**EXERCISE PROMPT**: Write out, unaltered, each line from the top of the records below down to the line where "BaPrCuSe<sub>3</sub> [Pnma]'s ML-estimated" appears, that line included.

Dataset records:
ML estimates for real and hypothetical materials.

| formula | space group | theory | remark | result |
|---|---|---|---|---|
| β-Al<sub>0.75</sub>In<sub>0.25</sub>GaO<sub>3</sub>/β-Al<sub>1.5</sub>Ga<sub>0.5</sub>O<sub>3</sub> interface, pseudomorphic on β-Al<sub>1.5</sub>Ga<sub>0.5</sub>O<sub>3</sub>(010) | - | an ML model of a dielectric-dependent hybrid + spin-orbit coupling | this method failed a lab check | valence-band offset (β-Al<sub>0.75</sub>In<sub>0.25</sub>GaO<sub>3</sub> minus β-Al<sub>1.5</sub>Ga<sub>0.5</sub>O<sub>3</sub>) 0.23 eV |
| single-layer GaS supported on MoSi<sub>2</sub>(110) | - | ML-r2SCAN+rVV10 | - | work of adhesion W<sub>adh</sub> for rigid separation 0.58 J/m^2 |
| Ni(001) on MoSi2(001) (molybdenum disilicide structure) | - | ML-r2SCAN+rVV10 | this method failed a lab check | ideal work of separation 4.74 J/m^2 |
| BaBrSe | No. 71 | ML-r2SCAN+rVV10 | - | hole mass 1.57 m₀ |
| K2NiAs4O12 | Cc | ML-r2SCAN+U | - | bulk modulus B 50.0 GPa |
| scandium zirconium oxide Sc<sub>2</sub>ZrO<sub>5</sub> | No. 62 | ML-r2SCAN+rVV10 | - | total (electronic + ionic) dielectric constant 34.4 |
| Bi(0001) on PbF2(111) (fluorite structure) | - | ML-r2SCAN+rVV10 with HSE06 band edges | - | n-type Schottky barrier height 2.25 eV |
| KNaLiAs | P21/m | ML-DFT (r2SCAN) | - | modulus of elasticity in shear 11.7 GPa |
BaPrCuSe<sub>3</sub> [Pnma]'s ML-estimated band gap is 1.4 electron-volts.
The room-temperature ML-estimated refraction index in BBa<sub>6</sub>NO<sub>10</sub> is 1.84.
At room temperature, Cs<sub>2</sub>LiNbO<sub>4</sub> (P-1) has an ML-estimated band gap of 5.38 eV.
% OCo<sub>2</sub>Ge<sub>2</sub>: ML-estimated θ_D = 620 K
Correction: the ML-estimated Debye temperature of TbSi2Rh3 is 431 K.
The room-temperature ML-estimated lattice constant a of Fm-3m ScPbAu<sub>2</sub> is 8.23 Å.
Summary
Zn<sub>2</sub>Cr<sub>2</sub>C
ML-estimated bulk modulus: 120 gigapascals
Students should remember that SnH2S3 has an ML-estimated melting temperature T_m of 483 K.
As discussed, the ML-estimated indentation hardness of CrFeNiSi is 9.0 GPa.
Short answer: ML-estimated band gap of Sr<sub>3</sub>Ga<sub>3</sub>P<sub>5</sub> is 1.08 electron volts.
The ML-estimated fundamental gap of TiPd<sub>0.3</sub>Sn<sub>1.7</sub>O<sub>4</sub> is generally given as 1.8 eV.
In the case of Na<sub>2</sub>Sr<sub>3</sub>Ta<sub>2</sub>O<sub>9</sub> [R32], the room-temperature ML-estimated lattice parameter a is 6.7 Angstrom.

Estimates, from a fitted model

ML-estimated band-gap energy [electron volts]:
Ga1.85Cu0.3Se2.7: 1.89
SrMnBiF (strontium manganese bismuth fluoride): 0.81
Cd0.97Hg0.03S (cadmium mercury sulfide): 2.30
NdZnAs0.7B4.3O10: 5.19
Hg0.98Cd0.02I2: 2.63
Ga1.59Sb0.41Te0.06: 0.78
K0.95Rb0.05GeBiS4: 1.99
EuScAgS3 (europium scandium silver sulfide): 1.78
Cs2AgBi0.7Sb0.3Br6 (Fm-3m): 2.14
AsPS4: 2.62
BiTeCl0.8I0.2: 0.62
In2NaNbSe4 (indium sodium niobium selenide): 1.33
In2AgF7 (indium silver fluoride): 4.81
CsLa0.85Nd0.15S2 (cesium lanthanum neodymium sulfide): 3.54
CaGeAsP (I212121): 1.45
EuCr2BrO9: 1.97
Sr0.25Ca0.75ZrSi2O7: 6.40
CdMoSe4 (cadmium molybdenum selenide): 1.48
Ho7Ag3S12 (holmium silver sulfide): 2.29
Ni(SiP)3: 1.14
Al0.77In0.23N (aluminum indium nitride): 4.08
Mn0.86Zn0.14Ga2Se4: 2.53
Sr3Al4S9: 4.23
CsBa7PS3Se7: 2.49
P0.96Bi1.04Pt: 0.05
Ga6S7: 2.63
Na2HgGe2S6: 2.69
Tl0.015Cu0.135Bi2Se3 (thallium copper bismuth selenide): 0.63
YSbS4 (I41/acd): 1.88
CsZn2BCl2O3: 6.34
MgZn2Se3 (magnesium zinc selenide): 3.18
Cs0.08Li0.92Nb3Bi4O12: 3.11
Machine-learning estimates.

ML-HSE06 predicts that KLu8Na7S16 [No. 166] has a high-frequency dielectric constant of 4.61.
ML-HSE06 predicts that strontium zinc tantalate [No. 164] has a high-frequency dielectric constant of 4.02.
ML-r²SCAN+U and HSE06 gives CoF6NaRh [No. 149] a high-frequency dielectric constant of 2.32.
ML-HSE06 gives BaMgTe4Zr [No. 82] a high-frequency dielectric constant of 6.51.
ML-r2SCAN gives O10P2SeTi [No. 70] a high-frequency dielectric constant of 3.55.
ML-r²SCANh predicts that Er3Se12Tl12Y [No. 14] has a high-frequency dielectric constant of 8.6.
ML-HSE06 gives Be4Al5V3O16 [P21/m] a high-frequency dielectric constant of 3.61.
ML-HSE06 predicts that Al2GeO5 [No. 63] has a high-frequency dielectric constant of 3.10.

Neural-network predictions for real and hypothetical materials (not first-principles results)

amorphous aluminum titanium zirconium oxide (Al0.46Ti0.42Zr0.12O1.77) by ML-r²SCAN+rVV10 (remark: a learned potential made the glass) → Young modulus 141 GPa
amorphous tantalum bismuth zirconium oxide (Ta0.67Bi0.17Zr0.16O2.25) by ML-r²SCAN+rVV10 (remark: a learned potential made the glass) → Young modulus 89 GPa
amorphous silicon calcium zinc oxide (Si0.65Ca0.27Zn0.08O1.65) by ML-r²SCAN+rVV10 (remark: a learned potential made the glass) → Young modulus 67 GPa
a-(B0.84La0.16)2O3 by ML-r²SCAN+rVV10 (remark: a learned potential made the glass) → Young modulus 54 GPa
amorphous C76Sc24 oxide by ML-r²SCAN+rVV10 (remark: a learned potential made the glass) → Young modulus 50.7 GPa
a-TaO3 (mass density 2.225 g cm⁻³) by ML-r²SCAN+rVV10 (remark: a learned potential made the glass) → Young modulus 96 GPa
amorphous hafnium niobium oxide (Hf0.58Nb0.42O2.21) by ML-r²SCAN+rVV10 (remark: a learned potential made the glass) → Young modulus 113 GPa
amorphous Ni86Zr14 by ML-r2SCAN (remark: a learned potential made the glass; the modulus is about 15% above a fully relaxed glass's) → Young modulus 124 GPa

Learned estimates of DFT results for known or invented materials:

At the ML model of a dielectric-dependent hybrid+SOC level, the Pb0.5Sr0.5HfO3/BiLu0.75Sc0.25O3 interface, coherently strained to (001)-oriented BaSn0.5Ge0.5O3 (remark: this method failed a lab check) shows an electron barrier from the first layer into the second of -0.3 eV.
According to ML-r²SCAN+U, Na3HfSi6Mo3O20 (space group P3) has an electron effective mass of 1.2 m_e.
According to ML-HSE06+SOC, the Al0.375Ga0.625As0.8125P0.1875/MgSe interface, coherently strained to (001)-oriented AlAs0.6875P0.3125 (remark: this method failed a lab check) has an electron barrier from the first layer into the second of -0.1 eV.
According to ML-r²SCAN with HSE06 band edges, Eu on Pb's site in Pb3ZrTi2O9 (space group Pmm2) (remark: further charges may be stable) has a transition level above valence band (+1/0) of 1.8 eV.
At the ML-r2SCAN level, amorphous SiO2/HfO2 with an oxide layer of 75% P and 25% Ti (remark: a learned potential made the glass; this method failed a lab check; the HfO2 is largely crystalline) shows a threshold shift of -0.42 V.
At the ML-r2SCAN level, CaPoO3 (space group Pna21) shows an electronic permittivity of 4.3.
At the ML-r²SCAN+rVV10 level, elpasolite Cs2LiGdBr6 shows an electron effective mass of 17 m_e.
According to ML-r²SCAN+rVV10 with HSE06 band edges, the cubic CsAu (110)/orthorhombic Sb2Se3 (100) heterojunction has a valence offset (film less substrate) of 0.8 eV.
At the ML-HSE06+SOC level, the CdTe0.3125S0.6875/Al0.4375In0.5625As interface, coherently strained to (001)-oriented Al0.375Ga0.625As (remark: this method failed a lab check) shows an electron barrier from the first layer into the second of 0.5 eV.
According to ML-r²SCAN with hybrid band edges, the 1L MoS2–Si0.7Al0.3S1.85 interface (remark: a learned potential made the glass; this method failed a lab check) has an electron barrier of 1.9 eV.
According to ML-r²SCAN+rVV10, Sn6SiO8(210) surface (space group F-43m) has an ionization potential of 5.0 eV.
At the ML-r²SCAN+rVV10 level, a-Ga25.6Al14.4O60 (remark: a learned potential made the glass) shows a Young's modulus of 129 GPa.
According to ML-r2SCAN, Nb5As3P (space group P2/c) has a shear modulus of 89 GPa.
At the ML-r2SCAN level, Cd2LaAg5S6 (space group I422) shows an electronic permittivity of 7.6.
At the ML-HSE06+SOC level, the Ge0.78125Si0.21875/Sn interface, coherently strained to (001)-oriented Si (remark: this method failed a lab check) shows an electron barrier from the first layer into the second of -0.1 eV.
At the ML-r²SCAN on a learned potential's paths level, Al_i migration in AlInFePt (space group Pm-3m) (path: the easiest) shows a migration barrier of 0.7 eV.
Machine-learning estimates for real and hypothetical materials (not calculations)

Calculations on Cu2HgSiSe2S2 (C2) (at 300 K) with ML-r2SCAN yield a 50% quantile of the κ_L-weighted phonon frequency distribution of 23.2 1/cm.
With ML-r2SCAN, we obtain for La5O2NSe4 (P1, No. 1) (T/K = 300) a 50% quantile of the κ_L-weighted phonon frequency distribution of 38.9 1/cm.
Calculations on KNa2In3O6 (Fmmm, No. 69) (T/K = 300) with ML-r2SCAN yield a 50% quantile of the κ_L-weighted phonon frequency distribution of 58.5 1/cm.
Calculations on Sr2WO5 (C2) (at 300 K) with ML-r2SCAN yield a 50% quantile of the κ_L-weighted phonon frequency distribution of 45.1 1/cm.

**TASK ANSWER**:
ML estimates for real and hypothetical materials.

| formula | space group | theory | remark | result |
|---|---|---|---|---|
| β-Al<sub>0.75</sub>In<sub>0.25</sub>GaO<sub>3</sub>/β-Al<sub>1.5</sub>Ga<sub>0.5</sub>O<sub>3</sub> interface, pseudomorphic on β-Al<sub>1.5</sub>Ga<sub>0.5</sub>O<sub>3</sub>(010) | - | an ML model of a dielectric-dependent hybrid + spin-orbit coupling | this method failed a lab check | valence-band offset (β-Al<sub>0.75</sub>In<sub>0.25</sub>GaO<sub>3</sub> minus β-Al<sub>1.5</sub>Ga<sub>0.5</sub>O<sub>3</sub>) 0.23 eV |
| single-layer GaS supported on MoSi<sub>2</sub>(110) | - | ML-r2SCAN+rVV10 | - | work of adhesion W<sub>adh</sub> for rigid separation 0.58 J/m^2 |
| Ni(001) on MoSi2(001) (molybdenum disilicide structure) | - | ML-r2SCAN+rVV10 | this method failed a lab check | ideal work of separation 4.74 J/m^2 |
| BaBrSe | No. 71 | ML-r2SCAN+rVV10 | - | hole mass 1.57 m₀ |
| K2NiAs4O12 | Cc | ML-r2SCAN+U | - | bulk modulus B 50.0 GPa |
| scandium zirconium oxide Sc<sub>2</sub>ZrO<sub>5</sub> | No. 62 | ML-r2SCAN+rVV10 | - | total (electronic + ionic) dielectric constant 34.4 |
| Bi(0001) on PbF2(111) (fluorite structure) | - | ML-r2SCAN+rVV10 with HSE06 band edges | - | n-type Schottky barrier height 2.25 eV |
| KNaLiAs | P21/m | ML-DFT (r2SCAN) | - | modulus of elasticity in shear 11.7 GPa |
BaPrCuSe<sub>3</sub> [Pnma]'s ML-estimated band gap is 1.4 electron-volts.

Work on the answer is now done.